# [Exercise details]
Lines containing the string "learned": how many are there below? Answer with the number only.

[[ Task input, beginning ]]

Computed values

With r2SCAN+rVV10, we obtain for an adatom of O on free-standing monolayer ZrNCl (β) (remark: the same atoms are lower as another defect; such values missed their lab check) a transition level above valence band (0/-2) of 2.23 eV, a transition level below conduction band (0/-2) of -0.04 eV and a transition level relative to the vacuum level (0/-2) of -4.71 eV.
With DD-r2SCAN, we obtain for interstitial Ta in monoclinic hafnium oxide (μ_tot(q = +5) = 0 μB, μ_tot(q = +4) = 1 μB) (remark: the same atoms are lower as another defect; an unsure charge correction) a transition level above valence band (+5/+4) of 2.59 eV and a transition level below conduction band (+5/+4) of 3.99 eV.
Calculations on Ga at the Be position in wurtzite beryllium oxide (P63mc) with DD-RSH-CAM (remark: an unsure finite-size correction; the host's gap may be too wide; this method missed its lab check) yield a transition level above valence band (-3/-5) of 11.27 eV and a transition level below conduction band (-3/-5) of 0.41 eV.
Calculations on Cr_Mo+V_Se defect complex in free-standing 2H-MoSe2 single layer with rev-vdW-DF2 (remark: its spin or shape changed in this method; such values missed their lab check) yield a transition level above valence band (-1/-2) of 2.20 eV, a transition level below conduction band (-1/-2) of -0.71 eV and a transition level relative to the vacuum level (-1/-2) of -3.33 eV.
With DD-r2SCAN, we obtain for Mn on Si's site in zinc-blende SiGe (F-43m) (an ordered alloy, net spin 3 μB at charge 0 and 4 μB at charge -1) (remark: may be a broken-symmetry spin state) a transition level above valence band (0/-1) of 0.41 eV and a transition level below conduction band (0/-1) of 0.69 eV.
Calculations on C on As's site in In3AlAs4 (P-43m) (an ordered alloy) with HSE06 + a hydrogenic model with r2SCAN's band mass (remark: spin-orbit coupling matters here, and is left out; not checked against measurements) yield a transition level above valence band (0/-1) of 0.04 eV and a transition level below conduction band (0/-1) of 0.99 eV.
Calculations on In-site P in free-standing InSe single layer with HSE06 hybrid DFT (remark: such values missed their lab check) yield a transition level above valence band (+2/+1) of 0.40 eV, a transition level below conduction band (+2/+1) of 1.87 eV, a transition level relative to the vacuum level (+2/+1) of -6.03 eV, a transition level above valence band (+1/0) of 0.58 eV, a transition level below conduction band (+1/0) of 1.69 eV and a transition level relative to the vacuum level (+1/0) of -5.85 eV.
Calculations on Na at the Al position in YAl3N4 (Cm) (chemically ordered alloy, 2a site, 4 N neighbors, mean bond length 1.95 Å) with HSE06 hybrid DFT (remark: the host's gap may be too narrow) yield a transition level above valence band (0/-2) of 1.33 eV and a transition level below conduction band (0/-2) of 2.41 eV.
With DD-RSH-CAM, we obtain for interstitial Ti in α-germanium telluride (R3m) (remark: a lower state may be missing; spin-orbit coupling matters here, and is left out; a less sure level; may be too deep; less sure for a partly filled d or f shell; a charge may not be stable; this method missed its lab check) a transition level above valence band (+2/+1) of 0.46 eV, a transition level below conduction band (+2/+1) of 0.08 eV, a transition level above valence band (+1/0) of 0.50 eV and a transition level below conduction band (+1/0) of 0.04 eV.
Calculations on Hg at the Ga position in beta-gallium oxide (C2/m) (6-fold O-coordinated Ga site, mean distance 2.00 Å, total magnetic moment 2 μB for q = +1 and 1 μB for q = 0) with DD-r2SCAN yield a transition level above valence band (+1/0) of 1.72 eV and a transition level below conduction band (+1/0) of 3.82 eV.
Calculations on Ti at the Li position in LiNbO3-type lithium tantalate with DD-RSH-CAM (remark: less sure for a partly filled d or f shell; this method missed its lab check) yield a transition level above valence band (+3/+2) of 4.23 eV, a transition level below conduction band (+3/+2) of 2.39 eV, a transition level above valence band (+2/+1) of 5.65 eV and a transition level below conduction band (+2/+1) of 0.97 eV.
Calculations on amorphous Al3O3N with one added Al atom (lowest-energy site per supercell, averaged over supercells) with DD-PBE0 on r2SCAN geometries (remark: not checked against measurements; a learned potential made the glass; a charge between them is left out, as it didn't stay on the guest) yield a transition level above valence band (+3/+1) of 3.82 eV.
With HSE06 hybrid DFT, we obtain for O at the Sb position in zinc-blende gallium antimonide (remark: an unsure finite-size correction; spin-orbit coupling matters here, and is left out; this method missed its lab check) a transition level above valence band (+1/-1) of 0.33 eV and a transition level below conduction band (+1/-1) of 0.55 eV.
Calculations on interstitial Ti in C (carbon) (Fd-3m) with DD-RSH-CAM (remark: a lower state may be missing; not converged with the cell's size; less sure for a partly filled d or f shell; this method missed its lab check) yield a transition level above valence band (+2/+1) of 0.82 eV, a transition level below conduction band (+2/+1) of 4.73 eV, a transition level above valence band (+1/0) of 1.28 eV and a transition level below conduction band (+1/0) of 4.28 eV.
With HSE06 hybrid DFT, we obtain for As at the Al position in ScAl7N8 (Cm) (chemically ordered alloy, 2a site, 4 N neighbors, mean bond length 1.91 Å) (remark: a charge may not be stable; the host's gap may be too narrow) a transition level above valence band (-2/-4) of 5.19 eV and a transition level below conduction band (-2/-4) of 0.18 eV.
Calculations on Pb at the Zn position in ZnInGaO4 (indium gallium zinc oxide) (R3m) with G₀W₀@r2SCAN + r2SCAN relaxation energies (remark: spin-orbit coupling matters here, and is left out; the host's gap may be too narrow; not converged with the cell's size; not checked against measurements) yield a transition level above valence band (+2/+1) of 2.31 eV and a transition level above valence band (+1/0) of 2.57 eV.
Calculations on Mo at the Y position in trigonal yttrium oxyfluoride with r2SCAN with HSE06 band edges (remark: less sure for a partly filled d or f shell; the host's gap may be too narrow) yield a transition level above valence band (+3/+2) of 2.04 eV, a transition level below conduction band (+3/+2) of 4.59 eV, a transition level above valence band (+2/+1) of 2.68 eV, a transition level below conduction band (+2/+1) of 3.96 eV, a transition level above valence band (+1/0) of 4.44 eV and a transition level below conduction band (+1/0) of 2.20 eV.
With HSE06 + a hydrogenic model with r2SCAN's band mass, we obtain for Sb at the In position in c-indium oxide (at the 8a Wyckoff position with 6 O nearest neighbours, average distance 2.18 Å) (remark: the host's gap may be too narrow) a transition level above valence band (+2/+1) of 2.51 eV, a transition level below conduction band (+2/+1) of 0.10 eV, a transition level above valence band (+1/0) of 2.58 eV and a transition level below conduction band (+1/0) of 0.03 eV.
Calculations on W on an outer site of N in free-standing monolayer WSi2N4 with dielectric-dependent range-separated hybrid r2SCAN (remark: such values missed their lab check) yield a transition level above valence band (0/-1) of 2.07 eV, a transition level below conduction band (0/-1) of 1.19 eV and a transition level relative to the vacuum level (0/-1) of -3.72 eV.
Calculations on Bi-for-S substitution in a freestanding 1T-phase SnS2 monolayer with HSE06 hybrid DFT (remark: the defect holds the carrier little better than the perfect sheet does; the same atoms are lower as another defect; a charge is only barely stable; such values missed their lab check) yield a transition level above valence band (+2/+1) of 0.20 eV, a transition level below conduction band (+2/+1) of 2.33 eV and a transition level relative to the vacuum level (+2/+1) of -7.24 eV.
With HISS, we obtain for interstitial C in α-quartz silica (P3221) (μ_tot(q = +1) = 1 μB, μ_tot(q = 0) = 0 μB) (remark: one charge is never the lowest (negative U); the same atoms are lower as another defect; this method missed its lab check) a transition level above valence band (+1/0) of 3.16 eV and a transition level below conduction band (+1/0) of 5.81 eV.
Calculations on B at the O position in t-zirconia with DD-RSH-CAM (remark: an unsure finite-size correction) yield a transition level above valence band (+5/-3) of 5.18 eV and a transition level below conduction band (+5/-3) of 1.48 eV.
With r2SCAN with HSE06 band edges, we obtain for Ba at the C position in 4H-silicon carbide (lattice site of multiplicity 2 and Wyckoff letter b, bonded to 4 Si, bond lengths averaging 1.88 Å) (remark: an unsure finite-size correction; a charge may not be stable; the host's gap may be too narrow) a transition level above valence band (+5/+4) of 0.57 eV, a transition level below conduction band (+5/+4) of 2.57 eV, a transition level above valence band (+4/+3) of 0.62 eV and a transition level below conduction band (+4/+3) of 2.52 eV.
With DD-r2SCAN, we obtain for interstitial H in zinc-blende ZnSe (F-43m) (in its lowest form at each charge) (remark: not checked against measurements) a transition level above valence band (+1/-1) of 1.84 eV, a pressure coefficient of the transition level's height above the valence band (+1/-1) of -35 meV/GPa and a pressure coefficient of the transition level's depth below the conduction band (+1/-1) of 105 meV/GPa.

[[ Task input, end ]]
[[ Task input, beginning ]]

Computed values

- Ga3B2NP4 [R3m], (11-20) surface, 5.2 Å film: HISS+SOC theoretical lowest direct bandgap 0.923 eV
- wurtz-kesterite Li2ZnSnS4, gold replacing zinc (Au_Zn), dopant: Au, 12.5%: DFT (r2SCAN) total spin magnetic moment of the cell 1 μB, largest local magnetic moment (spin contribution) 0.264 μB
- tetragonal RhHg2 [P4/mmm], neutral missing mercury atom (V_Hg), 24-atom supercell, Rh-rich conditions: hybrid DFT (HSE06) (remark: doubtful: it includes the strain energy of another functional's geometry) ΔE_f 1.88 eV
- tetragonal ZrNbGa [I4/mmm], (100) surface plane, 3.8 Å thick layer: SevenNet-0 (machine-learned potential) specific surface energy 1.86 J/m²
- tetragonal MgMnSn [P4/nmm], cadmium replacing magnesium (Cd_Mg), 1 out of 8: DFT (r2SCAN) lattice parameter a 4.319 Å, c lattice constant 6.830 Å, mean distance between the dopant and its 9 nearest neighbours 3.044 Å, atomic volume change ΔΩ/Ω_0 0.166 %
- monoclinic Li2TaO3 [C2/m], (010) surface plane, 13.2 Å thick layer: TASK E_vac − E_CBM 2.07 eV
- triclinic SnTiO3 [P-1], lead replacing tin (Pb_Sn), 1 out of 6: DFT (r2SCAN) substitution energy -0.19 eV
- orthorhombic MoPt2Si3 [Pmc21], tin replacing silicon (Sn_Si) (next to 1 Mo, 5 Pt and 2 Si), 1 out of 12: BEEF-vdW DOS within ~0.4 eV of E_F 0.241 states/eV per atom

[[ Task input, end ]]

# [Output of the task]
2